**Problem details:** Using the data beneath, show every line that includes the word "bands".

Start of Provided data

Calculations on CoLiO4Pd (space group Imma) with r²SCAN+U yield a m*_DOS (electrons) of 1.0 m_0, a N_c at 300 K of 2.7e+19 cm^-3, an energy separation to the next conduction band of 0.00 eV, an effective mass of holes of 4.5 m_0, a hole density-of-states effective mass of 12 m_0 and an effective DOS N_v (T = 300 K) of 9.9e+20 cm^-3. Calculations on Sb2SrTe4 (space group Cmcm) with r²SCAN+rVV10 shifted to the HSE06 gap yield a long-wavelength refractive index of 4.91, an ε_inf of 24.1, a RI at 589 nm of 5.02, a zero-frequency electronic birefringence Δn(0) of 0.965, a birefringence at 589 nm of 2.131 and a direct absorption onset at α = 1 μm⁻¹ of 0.65 eV. Calculations on Br2Cl6Cs3U (space group C2/m) with r²SCAN+U yield a magnetic moment of 0.08 μB/atom. With r²SCAN+rVV10, we obtain for CdClF (space group R-3m) a closest Cd–F contact distance of 2.30 angstrom and a closest Cd–Cl contact distance of 2.61 angstrom. With r²SCAN, we obtain for ordered Sn0.5Ge0.5O2 (space group I41md) a hole effective mass m_h* in the (001) plane of 1.3 m_0 and a hole effective mass along [001] of 2.1 m_0. With r²SCAN+rVV10, we obtain for IrNiSe4 (space group P2/m) a mean atoms-in-molecules (AIM) charge on Ni of 0.47 e, a mean atoms-in-molecules (AIM) charge on Ir of 0.25 e and a mean atoms-in-molecules (AIM) charge on Se of -0.18 e. Calculations on HfNi4Rh (space group F-43m) with r²SCAN yield a Hf 5d orbital occupancy per atom of 3.1, an occupied Hf 5d band centre relative to E_F of -2.80 eV, a Ni 3d orbital occupancy per atom of 8.8, an occupied Ni 3d band centre relative to E_F of -2.05 eV, a Rh 4d orbital occupancy per atom of 8.4 and an occupied Rh 4d band centre relative to E_F of -2.42 eV. With r²SCAN, we obtain for MgRh2CuB (space group P4/mmm) a L* value of 76, a CIELAB a* of 4, a b* (CIELAB color) of -1 and a C*_ab of 4. With r²SCAN, we obtain for As2CaCu2 (space group I4/mmm) an imaginary part of the dielectric constant due to interband transitions at 0.5 eV of 9.7, an imaginary part of the dielectric constant due to interband transitions at 0.75 eV of 14, an imaginary part of the dielectric constant due to interband transitions at 1 eV of 21, an imaginary part of the dielectric constant due to interband transitions at 1.25 eV of 29, an imaginary part of the dielectric constant due to interband transitions at 1.5 eV of 24 and an imaginary part of the dielectric constant due to interband transitions at 2 eV of 8.2. With r²SCAN, we obtain for Rh3Zn (space group Cmmm) a L* value of 89, a CIELAB a* of 0.00, a b* (CIELAB color) of 6 and a C*_ab of 6. Calculations on HfS2 (space group Fd-3m) with r²SCAN yield an average Bader volume per Hf atom of 12.1 Å³ and an average Bader volume per S atom of 28.7 Å³. With r²SCAN, we obtain for AuBa2Si3 (space group Fmmm) a mean atoms-in-molecules (AIM) charge on Ba of 1.26 e, a mean atoms-in-molecules (AIM) charge on Au of -1.11 e and a mean atoms-in-molecules (AIM) charge on Si of -0.47 e. With r²SCAN, we obtain for N4SrZnZr2 (space group Cmcm) a m_e* along a of 0.32 m_0, an effective electron mass in the b direction of 0.77 m_0 and an electron effective mass along c of 1.4 m_0. With r²SCAN, we obtain for BaMg3Y2 (space group P4/mmm) a closest Y–Mg contact distance of 3.30 angstrom and a closest Ba–Mg contact distance of 3.77 angstrom. With r²SCAN+U, we obtain for CaCr2O14P4 (space group P1) a pressure coefficient of the band gap dE_g/dP of 42.1 meV/GPa, a calculated bandgap volume deformation potential α_V of -3.61 eV, a calculated dE_g^dir/d ln V of -3.59 eV, a d ln μ/d ln V of the magnetic moment μ of 0.06 and a bulk modulus of 85.8 GPa. With r²SCAN, we obtain for CSV2 (space group R-3m) a C_abs/V of a small sphere in water (400–700 nm) of 17 μm²/μm³ and a C_abs/V of a small sphere in water (700–1350 nm) of 5.2 μm²/μm³. With r²SCAN, we obtain for Ga2Pd2Sr3 (space group Pbcm) an average Bader volume per Sr atom of 21.1 Å³, an average Bader volume per Pd atom of 28.7 Å³ and an average Bader volume per Ga atom of 29.5 Å³. With r²SCAN, we obtain for Ce3N5P (space group I4/mcm) a m*_DOS (electrons) of 14 m_0, a N_c at 300 K of 1.3e+21 cm^-3, an energy separation to the next conduction band of the same spin of 0.00 eV, an energy offset to the CBM of the other spin channel of 0.40 eV, an effective mass of holes of 36 m_0 and a hole density-of-states effective mass of 14 m_0. With r²SCAN, we obtain for C2InSbTi4 (space group P-6m2) a shear modulus μ of 89.9 GPa, a Young's modulus E of 222 GPa, a Poisson's ratio ν of 0.24, a calculated density of 6.26 g/cc, a bulk modulus of 140 GPa and a universal anisotropy index A^U of 0.04. With r²SCAN, we obtain for Al5Sc2Zn (space group Pbam) a heat of formation of -0.47 eV atom⁻¹. Calculations on CsYP4O12 (space group P21/c) with r²SCAN yield a Cs 5p orbital occupancy per atom of 6.0, a Cs 5p-band center vs. VBM (occupied states) of -5.38 eV, an Y 4d orbital occupancy per atom of 1.1, an Y 4d-band center vs. VBM (occupied states) of -3.45 eV, a P 3p orbital occupancy per atom of 1.1 and a P 3p-band center vs. VBM (occupied states) of -5.43 eV. Calculations on LuO19Ta7 (space group P-6c2) with r²SCAN yield a m*_DOS (electrons) of 11 m_0, a N_c at 300 K of 9.5e+20 cm^-3, an energy separation to the next conduction band of 0.00 eV, an effective mass of holes of 7.0 m_0, a hole density-of-states effective mass of 8.1 m_0 and an effective DOS N_v (T = 300 K) of 5.8e+20 cm^-3. With r²SCAN+U, we obtain for Cs2Rb3PuO6 (space group C2/m) a closest Pu–O contact distance of 2.02 angstrom, a closest Rb–O contact distance of 2.77 angstrom and a closest Cs–O contact distance of 3.00 angstrom. With r²SCAN, we obtain for H4MgNdNi4 (space group Pmn21) (remark: 4f moments left out) a d ln μ/d ln V of the magnetic moment μ of 2.30 and a bulk modulus of 118 GPa.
Calculated properties

## HfAu2 (I4/mmm)
DFT-r2SCAN results
remark: the magnetic order is undecided
max. atomic moment: 0.09 Bohr magnetons
magnetization: 0.04 T
Fermi-level spin polarization magnitude: 27 %
energy change from FM to the most stable non-FM ordering: 4 meV per magnetic atom

## YCu4P2 (P42/mnm)
DFT-r2SCAN results
formation enthalpy: -0.60 eV atom⁻¹

## AgAlSnSe4 (No. 82)
phonons at Γ and the response to a field (r2SCAN) results
static dielectric constant used in AMSET: 9.6
effective polar optical phonon energy: 22 meV

## Zr4BN (No. 65), (110) face
DFT-r2SCAN results
surface energy γ: 1.85 J/m2

## CuAu-type silver indium sulfide
DFT-HSE06 results
calculated bandgap energy: 1.33 eV
measured: AgInS2 (phase not stated): band gap 1.9 eV (300 K, thermal gap)

## Y6CoBi2 (No. 44)
r2SCAN+rVV10 results
net magnetic moment μ: 0.42 μB per atom

## Ga4SnO8 (No. 12)
DFT-r2SCAN results
r2SCAN-BTE κ_l ∥ a at 300 K: 8.95 W/(m·K)
κ_L along b at 300 K (r2SCAN, phonon BTE): 20.33 W/(m·K)
lattice thermal conductivity along [001] at 300 K obtained by solving the BTE with r2SCAN force constants: 12.04 W/(m·K)
phonon MFP at 50% of cumulative κ_L at 300 K from the Boltzmann transport equation with r2SCAN: 56.4 nm
lattice contribution to the thermal conductivity at 300 K (directional average, single isotope per element, r2SCAN + BTE): 13.99 W/(m·K)
Γ_4ph/Γ_total of heat-carrying phonons at 300 K (r2SCAN, BTE): 5.1 %

## Al2S3 (R-3c), (0001) surface
r2SCAN+rVV10 results
ionization potential (IP): 7.32 eV

## TiSCl (No. 59)
G0W0@r2SCAN results
quasiparticle band narrowing at the Fermi energy (G₀W₀ on top of r²SCAN): 2 %
occupied band width W_occ (G0W0 starting from r²SCAN): 0.91 eV
quasiparticle residue Z_F at the Fermi surface in G₀W₀ starting from r2SCAN: 0.551

## Zr2MoSi2 (No. 127), (111) face
DFT-r2SCAN results
surface energy γ: 2.29 J/m2

## Hf4NiP (No. 124)
DFT-r2SCAN results
shear elastic modulus: 69 GPa
E-modulus: 179 GPa

## CaMg30VO32 (No. 123)
Boltzmann equation in r2SCAN+U results
mean fractional linewidth ⟨Γ/ω⟩ at T = 300 K from the r2SCAN+U phonon Boltzmann equation: 0.80 %

## Sc3Sb2Se (No. 71)
DFT-PBEsol results
bulk modulus B: 77 GPa

## Hf2AlGe3 (Amm2)
DFT-r2SCAN results
bulk modulus B: 117 GPa

## Cu2MgSiSe2S2 (No. 5)
DFT-r2SCAN results
formation enthalpy: -0.74 eV atom⁻¹

## Al2GeS (I-42d)
DFT-r2SCAN results
atomic volume: 21.8 Å³ per atom

## MgZnS2 (P-4m2)
a thermal average over PBEsol's bands (fitted to HSE06's) results
electron conductivity effective mass (HSE06): 0.247 m0

## huntite-type neodymium gallium borate, temperature: 300, mass of: B, mass: 2.0
Boltzmann equation in r2SCAN, with B's mass set to 2 results
relative coherence contribution to the lattice thermal conductivity at 300 K (BTE, r2SCAN, one element's mass changed): 9.63 %
Γ_4ph/Γ_total of heat-carrying phonons at 300 K (r2SCAN, BTE, mass of one element changed): 19.3 %
phonon mean free path at 50% cumulative lattice thermal conductivity at 300 K (BTE, r2SCAN, one element's mass changed): 13.5 nm
κ_L along a at 300 K (BTE, r2SCAN, one element's mass modified): 4.71 W/(m·K)
phonon thermal conductivity along the b axis at T = 300 K from r²SCAN Boltzmann transport calculations with the mass of one atomic species modified: 4.71 W/(m·K)
κ_ph ∥ c (300 K, phonon BTE, DFT-r2SCAN, modified mass for one element): 5.66 W/(m·K)

## langasite-type STGS, (11-20) face
DFT-r2SCAN results
remark: may be polar
surface energy γ: 1.48 J/m2

## HoHBr2 (No. 194)
HSE06+D3 results
remark: 4f levels left out
calculated bandgap energy: 4.59 eV

## chalcopyrite zinc silicon phosphide
HSE06 with spin-orbit coupling where it matters, averaged at 300 K, over all directions results
⟨m_h*⟩ (HSE06): 0.47 m0
measured: hole mass 0.4 m_e

## Cu2BeGeTe4 (No. 82)
DFT-r2SCAN results
shear elastic modulus: 31 GPa
E-modulus: 79 GPa

## MgAgIn14 (P4/mmm)
DFT-r2SCAN results
net magnetic moment μ: 0.00 μB per atom

## MgMnGe2O6 (R3)
r2SCAN+U results
density: 5.28 g cm⁻³
E_compound − E_competing phases: 17 meV per atom

## MgAl2Si2 (No. 164)
DFT-r2SCAN results
transport spin polarization (negative if minority spins dominate): 0.00 %
minimum plasma energy ħω_p over all directions: 1.78 eV
maximum plasma frequency over all directions: 1.94 eV
resistivity × mean free path (ρλ): 67.6 10⁻¹⁶ Ω m²
best-axis resistivity scaling figure of merit ρ_0 × λ: 59.4 10⁻¹⁶ Ω m²
(ρλ)_max (worst axis): 72.6 10⁻¹⁶ Ω m²

## Zn3Se2S (No. 9)
r2SCAN+rVV10 results
bulk modulus B: 72 GPa

## Hg3BeS4 (No. 121)
AMSET (on r2SCAN's bands) results
electron mobility in the photodiode: 226.0 cm2/V·s
photodiode hole mobility μ_h: 13.3 cm2/V·s

## TlLaSe2 (No. 166), (0001) face
DFT-r2SCAN results
surface energy γ: 0.18 J/m2

## Bi17W3O34 (No. 1)
r2SCAN+U+rVV10, with HSE06's ε∞ results
static dielectric constant ε_0: 29.9

## Cu3SiO4 (No. 121)
r2SCAN+U results
net magnetic moment μ: 0.00 μB per atom

## orthorhombic copper zinc germanium sulfide
DD-RSH-CAM with spin-orbit coupling results
offset of the lowest direct gap above the band gap calculated with DD-RSH-CAM: 0.00 eV

## ordered Mg0.75Zn0.25Se (No. 31), temperature: 300
r2SCAN+rVV10 results
lattice thermal conductivity along the most conductive direction at 300 K (BTE, r2SCAN): 12.04 W/(m·K)
lattice contribution to the thermal conductivity at 300 K (directional average, single isotope per element, r2SCAN + BTE): 12.26 W/(m·K)
Γ_4ph/Γ_total of heat-carrying phonons at 300 K (r2SCAN, BTE): 16.5 %
phonon MFP at 50% of cumulative κ_L at 300 K from the Boltzmann transport equation with r2SCAN: 107.4 nm
r2SCAN-BTE κ_l ∥ a at 300 K: 11.54 W/(m·K)
κ_L along b at 300 K (r2SCAN, phonon BTE): 11.28 W/(m·K)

Q: What does DFT-PBEsol give for the step along [001] on the (110) surface of MoSi2 (C11b structure, unreconstructed, one layer high, from the vicinal (210) surface with terraces 6.8 Å wide)?
A: The reduction in step energy per period due to relaxation is 158 meV, the additional missing neighbours per period along the step compared with the terraces (within 3.13 Å) is 6, the unit cell length along the step edge is 7.82 Å and the step height is 2.26 Å.

Task: estimate the transition-state theory on r2SCAN+rVV10 result for the reaction Ru(EtCp)2 → C14H17Ru* + H* (by C-H scission; Ru(EtCp)2 = bis(ethylcyclopentadienyl)ruthenium) at a full inhibitor layer of aniline (bound by aniline → C6H6N* + ½ H2; 2.0 per nm²), less one molecule per cell, on bare Co(0001) surface (lateral cell area 1.47 nm², under 10 Pa of gas) (remark: not checked against measurements; an unconfirmed saddle; assumes that the H is carried off; with estimated vibrations).
Answer: log10 of the site-normalised net rate (s⁻¹) at 150 °C, parallel reactions not considered 4.2, log10 of the site-normalised net rate (s⁻¹) at 250 °C, parallel reactions not considered 4.1 and log10 of the site-normalised net rate (s⁻¹) at 350 °C, parallel reactions not considered 4.0

Q: What does DFT (r2SCAN) give for the complex formed by interstitial hydrogen and interstitial oxygen in baddeleyite-type HfO2 (in the q = -1 charge state)?
A: The QTAIM charge of a single O atom 2.7 Å away from the defect centre is -1.28 e, the QTAIM charge of a single O atom 2.8 Å away from the defect centre is -1.29 e, the q_Bader(Hf) averaged over 2 atoms 2.9 Å from the defect center is 2.63 e, the QTAIM charge of a single O atom 2.9 Å away from the defect centre is -1.36 e, the QTAIM charge of a single Hf atom 3.1 Å away from the defect centre is 2.62 e and the QTAIM charge of a single O atom 4.4 Å away from the defect centre is -1.35 e.

Task: estimate the DFT (r2SCAN) result for an O atom (bonded to 1 In and 2 Zn at 1.89 to 2.10 Å) in amorphous In-Zn-O with In:Zn = 1:3 (pristine, quenched model 2) (remark: such values missed their lab check; a learned potential made the glass).
Answer: nuclear quadrupole coupling constant C_Q of ¹⁷O 4.88 MHz and ηQ 0.41

Task: estimate the r2SCAN with semicore states result for an O atom (bonded to 1 In, 1 Ga and 2 Zn at 1.87 to 2.14 Å) in amorphous InGaZnO4 of low density (5.53 g/cm³) (defect-free, quenched sample 8) (remark: such values missed their lab check; a learned potential made the glass).
Answer: nuclear quadrupole coupling constant C_Q of ¹⁷O 3.17 MHz

Q: What does PBEsol + spin-orbit coupling + Landauer transport give for P impurity at the fcc Ir Σ9 (221)[1-10] symmetric tilt GB (interstitial occupancy, solute areal density of 2.25×10¹⁴ cm⁻²) (remark: the same calculation in r2SCAN missed its lab check on pure metals' clean boundaries; may not be converged)?
A: The change in specific resistance relative to the clean grain boundary is 0.042 fΩ m², the specific resistance is 0.713 fΩ m², the average reflection probability R is 57.2 % and the Landauer conductance per unit area is 0.8020 ×10¹⁵ S/m².

Task: estimate the r2SCAN-D4/SMD//B3LYP-D4 result for aqueous-phase silicon–oxygen bond cleavage by F⁻ in hydrogen silsesquioxane modeled as the SiH(OH)2–OSiH3 cluster (associative attack at 1 molar etchant, with 3 more water molecules included explicitly) (remark: this method missed its lab check).
Answer: Gibbs free energy of the reactant complex relative to the separated reactants at 25 °C 6.1 kJ mol⁻¹, first transition-state free energy referenced to the reactants at infinite separation (silicon–fluorine bond formation, 25 °C) 28.1 kJ mol⁻¹, G_rel of the intermediate (adduct, 25 °C, separated reactants as reference) 19.3 kJ mol⁻¹, Gibbs energy at 25 °C of the second transition state, where the silicon–oxygen bond breaks, referenced to infinitely separated reactants 42.1 kJ mol⁻¹ and Gibbs free energy change from the separated reactants to the product complex at 25 °C 21.0 kJ mol⁻¹

Task: estimate the r2SCAN+rVV10 result for wurtzite GaN doped with 25% Sc on the cation sites (film orientation (0001), -1% biaxial strain, Ga36Sc12N48 simulation cell, one quasi-random structure).
Answer: effective coordination of Ga atoms 4.0, average bond length lav of Ga 1.947 Å, effective coordination of Sc atoms 4.0, average bond length lav of Sc 2.066 Å, effective coordination of N atoms 3.9 and average bond length lav of N 1.970 Å

Q: What does binary-encounter-Bethe (BEB) theory on Hartree-Fock orbitals with an ωB97M-V threshold give for gaseous CCl4 (name: carbon tetrachloride) (remark: not checked against measurements)?
A: The σ_ion (total, electron impact, 100 eV) is 13.3 Å², the σ_ion (total, electron impact, 200 eV) is 10.4 Å², the σ_ion (total, electron impact, 500 eV) is 6.01 Å² and the σ_ion (total, electron impact, 1000 eV) is 3.61 Å².

Task: estimate the a mean-field microkinetic model on RPBE//rev-vdW-DF2 (worse than guessing on published processes) result for thermal ALD of RuSi on Ru/Si-terminated CsCl-type RuSi(110) from RuF5, then SiH4, then H2 (doses: 10 Pa for 2 s then 100 Pa for 10 s then 100 Pa for 10 s, with 5 s purges) (remark: this model missed its lab check; some by-products' volatility is assumed; saturation is unsure, as dense layers rebuild the surface; self-limited growth, off the film's composition).
Answer: net GPC (Ru, 200 °C) 3.1 atoms/nm² and net GPC (Si, 200 °C) 4.7 atoms/nm²

Q: What does DFT (r2SCAN) give for polar orthorhombic (Pca21) ZrO2 with Mg on 3.12% of the cation sites and compensating vacancies on 1.56% of the O sites (biaxially strained (+3%) (001) film, one Zr31MgO63 special quasi-random supercell, monodomain state, direction 1 the long axis and direction 3 the polar axis, with P measured from fluorite) (remark: not checked against measurements)?
A: The elastic constant C44 is 68 GPa, the elastic constant C55 is 16 GPa and the elastic constant C66 is 67 GPa.

Q: What does r2SCAN+rVV10 give for the reaction HF(g) → F(surface) + 1/2 H2(g) on initially bare Si0.5Ge0.5(100), with buckled dimers (p(2×2)), after adsorbing 8.2 F per nm² (1.23 nm² slab cell) (remark: this method missed its lab check on metals; a rebuilt layer, which a real surface needn't reach; one random arrangement of the alloy)?
A: The integral reaction energy at this coverage, averaged from zero coverage is -1.73 eV.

End of Provided data

**Response box:**
a thermal average over PBEsol's bands (fitted to HSE06's) results
AMSET (on r2SCAN's bands) results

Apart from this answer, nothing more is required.